*DESCRIPTION OF THE TASK*: Across all the records below, how many lines contain "first"? Respond with only the number.
*** LISTED ENTRIES Section Begins ***
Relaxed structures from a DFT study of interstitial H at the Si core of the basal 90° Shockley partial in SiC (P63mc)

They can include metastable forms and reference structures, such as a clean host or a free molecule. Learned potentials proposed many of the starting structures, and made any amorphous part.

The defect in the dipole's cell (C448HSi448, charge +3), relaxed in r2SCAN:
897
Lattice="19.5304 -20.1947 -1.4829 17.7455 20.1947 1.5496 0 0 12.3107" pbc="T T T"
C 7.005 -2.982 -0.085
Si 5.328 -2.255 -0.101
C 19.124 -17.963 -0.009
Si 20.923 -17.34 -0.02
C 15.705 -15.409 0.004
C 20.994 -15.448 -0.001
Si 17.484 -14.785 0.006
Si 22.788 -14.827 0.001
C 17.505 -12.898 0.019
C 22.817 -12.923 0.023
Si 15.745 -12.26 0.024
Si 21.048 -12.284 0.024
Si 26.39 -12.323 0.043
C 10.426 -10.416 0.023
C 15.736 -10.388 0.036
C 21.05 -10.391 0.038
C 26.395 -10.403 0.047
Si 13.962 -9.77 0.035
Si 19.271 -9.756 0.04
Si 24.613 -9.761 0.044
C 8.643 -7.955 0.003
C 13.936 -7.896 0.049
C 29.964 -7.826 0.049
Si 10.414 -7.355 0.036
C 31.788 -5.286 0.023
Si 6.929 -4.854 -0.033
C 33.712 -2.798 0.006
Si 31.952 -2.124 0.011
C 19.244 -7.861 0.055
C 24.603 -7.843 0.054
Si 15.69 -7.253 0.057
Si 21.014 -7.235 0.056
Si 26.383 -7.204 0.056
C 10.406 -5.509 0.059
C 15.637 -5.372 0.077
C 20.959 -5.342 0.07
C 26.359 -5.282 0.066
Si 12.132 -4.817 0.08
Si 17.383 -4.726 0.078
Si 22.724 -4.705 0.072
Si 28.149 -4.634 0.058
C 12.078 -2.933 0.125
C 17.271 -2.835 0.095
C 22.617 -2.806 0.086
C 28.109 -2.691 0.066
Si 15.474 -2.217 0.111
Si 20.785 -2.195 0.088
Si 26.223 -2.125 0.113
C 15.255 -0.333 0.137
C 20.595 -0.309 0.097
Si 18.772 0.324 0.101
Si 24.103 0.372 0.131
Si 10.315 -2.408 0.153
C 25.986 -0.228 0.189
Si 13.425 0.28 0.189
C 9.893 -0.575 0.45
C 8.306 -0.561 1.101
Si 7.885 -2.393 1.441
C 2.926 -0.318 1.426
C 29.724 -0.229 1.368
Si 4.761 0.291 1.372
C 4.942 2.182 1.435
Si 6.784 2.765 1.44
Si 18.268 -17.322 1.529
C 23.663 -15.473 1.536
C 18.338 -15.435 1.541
*** LISTED ENTRIES Section Ends ***
*** LISTED ENTRIES Section Begins ***
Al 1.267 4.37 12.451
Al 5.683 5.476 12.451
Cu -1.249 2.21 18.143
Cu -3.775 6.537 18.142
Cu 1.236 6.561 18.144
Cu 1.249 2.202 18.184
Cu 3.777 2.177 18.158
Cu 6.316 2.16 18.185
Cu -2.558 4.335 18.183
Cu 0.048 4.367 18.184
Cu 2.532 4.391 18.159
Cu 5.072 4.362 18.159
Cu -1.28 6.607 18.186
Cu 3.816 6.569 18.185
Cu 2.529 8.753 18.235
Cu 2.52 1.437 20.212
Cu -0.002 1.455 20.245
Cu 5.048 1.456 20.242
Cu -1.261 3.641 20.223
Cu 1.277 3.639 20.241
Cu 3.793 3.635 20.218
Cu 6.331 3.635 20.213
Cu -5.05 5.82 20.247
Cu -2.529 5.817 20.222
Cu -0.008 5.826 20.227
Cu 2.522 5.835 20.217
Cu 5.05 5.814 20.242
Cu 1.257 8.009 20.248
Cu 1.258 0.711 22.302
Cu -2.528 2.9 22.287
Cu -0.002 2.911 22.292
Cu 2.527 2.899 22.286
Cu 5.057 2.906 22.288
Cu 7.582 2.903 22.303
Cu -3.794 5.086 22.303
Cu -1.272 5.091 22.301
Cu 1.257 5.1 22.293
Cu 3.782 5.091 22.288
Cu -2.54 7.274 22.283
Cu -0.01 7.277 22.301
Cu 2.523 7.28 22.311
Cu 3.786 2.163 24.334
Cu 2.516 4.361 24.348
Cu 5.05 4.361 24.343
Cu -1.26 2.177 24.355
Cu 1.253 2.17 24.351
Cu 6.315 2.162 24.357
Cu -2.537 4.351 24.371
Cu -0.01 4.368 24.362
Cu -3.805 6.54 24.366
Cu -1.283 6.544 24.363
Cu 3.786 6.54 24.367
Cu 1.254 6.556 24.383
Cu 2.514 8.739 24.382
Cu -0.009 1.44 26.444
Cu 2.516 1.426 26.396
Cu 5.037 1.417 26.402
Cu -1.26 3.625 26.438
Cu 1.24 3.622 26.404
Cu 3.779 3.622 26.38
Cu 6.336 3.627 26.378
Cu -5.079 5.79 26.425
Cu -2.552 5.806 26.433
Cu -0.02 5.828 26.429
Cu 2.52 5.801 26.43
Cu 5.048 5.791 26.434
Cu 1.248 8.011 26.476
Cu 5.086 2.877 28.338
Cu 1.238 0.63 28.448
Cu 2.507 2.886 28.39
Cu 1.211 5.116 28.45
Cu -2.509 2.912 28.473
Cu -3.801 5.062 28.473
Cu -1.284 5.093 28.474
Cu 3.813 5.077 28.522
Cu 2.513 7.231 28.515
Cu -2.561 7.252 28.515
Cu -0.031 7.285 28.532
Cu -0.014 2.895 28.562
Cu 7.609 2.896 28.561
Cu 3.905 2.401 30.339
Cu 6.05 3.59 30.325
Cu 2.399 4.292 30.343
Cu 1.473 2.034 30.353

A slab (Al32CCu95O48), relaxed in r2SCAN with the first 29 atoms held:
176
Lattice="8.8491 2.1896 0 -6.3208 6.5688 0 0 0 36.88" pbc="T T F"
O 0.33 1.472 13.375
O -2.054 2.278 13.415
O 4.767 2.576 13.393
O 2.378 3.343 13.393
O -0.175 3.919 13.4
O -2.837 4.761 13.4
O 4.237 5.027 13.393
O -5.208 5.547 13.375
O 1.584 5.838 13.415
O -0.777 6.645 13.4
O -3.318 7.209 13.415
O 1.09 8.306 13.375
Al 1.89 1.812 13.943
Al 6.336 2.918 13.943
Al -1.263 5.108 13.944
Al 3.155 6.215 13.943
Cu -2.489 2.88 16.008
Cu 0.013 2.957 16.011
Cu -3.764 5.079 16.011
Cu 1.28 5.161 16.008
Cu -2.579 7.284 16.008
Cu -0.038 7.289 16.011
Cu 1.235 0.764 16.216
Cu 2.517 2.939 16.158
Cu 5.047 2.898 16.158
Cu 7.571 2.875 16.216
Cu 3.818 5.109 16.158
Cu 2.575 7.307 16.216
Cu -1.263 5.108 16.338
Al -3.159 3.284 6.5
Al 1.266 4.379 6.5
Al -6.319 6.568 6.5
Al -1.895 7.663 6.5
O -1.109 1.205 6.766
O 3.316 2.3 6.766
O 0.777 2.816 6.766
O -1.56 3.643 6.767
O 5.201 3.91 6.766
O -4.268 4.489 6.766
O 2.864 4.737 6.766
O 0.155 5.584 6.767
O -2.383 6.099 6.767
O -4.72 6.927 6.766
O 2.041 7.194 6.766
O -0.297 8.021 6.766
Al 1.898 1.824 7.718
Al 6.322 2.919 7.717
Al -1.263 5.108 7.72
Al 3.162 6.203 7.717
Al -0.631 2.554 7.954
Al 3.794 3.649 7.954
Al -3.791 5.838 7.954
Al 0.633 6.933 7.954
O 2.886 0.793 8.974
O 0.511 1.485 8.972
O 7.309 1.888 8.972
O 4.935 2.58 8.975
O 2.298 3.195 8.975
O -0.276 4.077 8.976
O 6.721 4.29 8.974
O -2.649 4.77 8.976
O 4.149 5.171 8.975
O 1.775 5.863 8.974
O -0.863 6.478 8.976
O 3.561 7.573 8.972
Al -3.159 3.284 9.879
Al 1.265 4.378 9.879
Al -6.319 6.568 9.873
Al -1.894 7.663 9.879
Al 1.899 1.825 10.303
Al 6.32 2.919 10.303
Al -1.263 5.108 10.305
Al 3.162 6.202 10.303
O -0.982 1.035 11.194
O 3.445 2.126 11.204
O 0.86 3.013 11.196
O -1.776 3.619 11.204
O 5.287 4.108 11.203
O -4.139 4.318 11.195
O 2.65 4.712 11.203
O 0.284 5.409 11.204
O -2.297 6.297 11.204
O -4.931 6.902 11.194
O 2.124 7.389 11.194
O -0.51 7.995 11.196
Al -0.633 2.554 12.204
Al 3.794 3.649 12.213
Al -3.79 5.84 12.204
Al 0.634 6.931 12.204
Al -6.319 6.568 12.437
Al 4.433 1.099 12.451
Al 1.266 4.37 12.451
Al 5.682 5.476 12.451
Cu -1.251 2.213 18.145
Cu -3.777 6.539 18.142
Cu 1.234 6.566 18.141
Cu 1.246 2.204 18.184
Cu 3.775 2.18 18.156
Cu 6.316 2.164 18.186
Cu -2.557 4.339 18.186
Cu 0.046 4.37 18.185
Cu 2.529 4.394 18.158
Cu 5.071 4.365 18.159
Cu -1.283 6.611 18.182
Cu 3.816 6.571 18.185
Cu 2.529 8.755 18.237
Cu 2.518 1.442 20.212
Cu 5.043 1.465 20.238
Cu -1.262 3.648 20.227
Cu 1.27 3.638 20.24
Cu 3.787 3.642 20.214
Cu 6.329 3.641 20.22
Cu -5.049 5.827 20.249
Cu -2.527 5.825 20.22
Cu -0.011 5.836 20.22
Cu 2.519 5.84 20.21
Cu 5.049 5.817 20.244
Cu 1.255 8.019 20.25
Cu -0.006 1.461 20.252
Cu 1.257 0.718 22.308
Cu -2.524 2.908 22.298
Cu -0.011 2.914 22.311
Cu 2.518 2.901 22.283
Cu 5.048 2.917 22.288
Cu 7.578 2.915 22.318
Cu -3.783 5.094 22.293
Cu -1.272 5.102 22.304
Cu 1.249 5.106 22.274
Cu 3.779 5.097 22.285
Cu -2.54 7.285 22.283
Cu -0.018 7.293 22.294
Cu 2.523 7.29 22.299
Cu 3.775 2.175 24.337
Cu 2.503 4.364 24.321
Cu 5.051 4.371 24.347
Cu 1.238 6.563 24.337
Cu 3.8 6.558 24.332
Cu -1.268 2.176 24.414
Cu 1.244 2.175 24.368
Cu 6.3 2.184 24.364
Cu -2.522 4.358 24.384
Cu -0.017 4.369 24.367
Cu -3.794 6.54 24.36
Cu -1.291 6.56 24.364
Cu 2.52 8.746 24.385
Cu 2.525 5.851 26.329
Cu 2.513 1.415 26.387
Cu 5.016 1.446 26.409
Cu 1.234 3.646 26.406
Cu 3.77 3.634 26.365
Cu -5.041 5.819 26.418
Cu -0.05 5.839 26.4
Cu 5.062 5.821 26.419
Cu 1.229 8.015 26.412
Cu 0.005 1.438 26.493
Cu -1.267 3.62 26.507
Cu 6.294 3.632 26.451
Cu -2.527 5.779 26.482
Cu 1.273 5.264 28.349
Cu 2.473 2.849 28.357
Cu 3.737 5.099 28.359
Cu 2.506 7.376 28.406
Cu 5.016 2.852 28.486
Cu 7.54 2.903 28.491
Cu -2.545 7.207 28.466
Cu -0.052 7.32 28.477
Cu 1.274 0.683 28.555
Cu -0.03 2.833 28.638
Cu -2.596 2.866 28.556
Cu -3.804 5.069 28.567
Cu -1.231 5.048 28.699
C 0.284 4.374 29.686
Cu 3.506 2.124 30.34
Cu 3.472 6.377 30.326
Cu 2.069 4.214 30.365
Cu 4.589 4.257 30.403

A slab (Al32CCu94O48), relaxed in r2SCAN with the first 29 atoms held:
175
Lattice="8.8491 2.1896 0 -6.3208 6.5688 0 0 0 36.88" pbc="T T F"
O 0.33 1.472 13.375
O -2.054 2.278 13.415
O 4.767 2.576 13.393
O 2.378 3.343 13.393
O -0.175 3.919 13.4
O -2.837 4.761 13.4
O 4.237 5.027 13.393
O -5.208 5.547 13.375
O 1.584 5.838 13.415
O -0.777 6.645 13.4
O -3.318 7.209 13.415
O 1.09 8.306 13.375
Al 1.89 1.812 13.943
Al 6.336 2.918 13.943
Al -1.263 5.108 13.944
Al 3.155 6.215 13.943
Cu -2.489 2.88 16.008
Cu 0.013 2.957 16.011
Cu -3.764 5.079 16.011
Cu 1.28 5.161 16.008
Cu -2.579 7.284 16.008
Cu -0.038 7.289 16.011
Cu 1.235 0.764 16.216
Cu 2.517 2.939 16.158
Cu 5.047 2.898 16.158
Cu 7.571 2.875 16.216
*** LISTED ENTRIES Section Ends ***
*EXERCISE ANSWER*: 2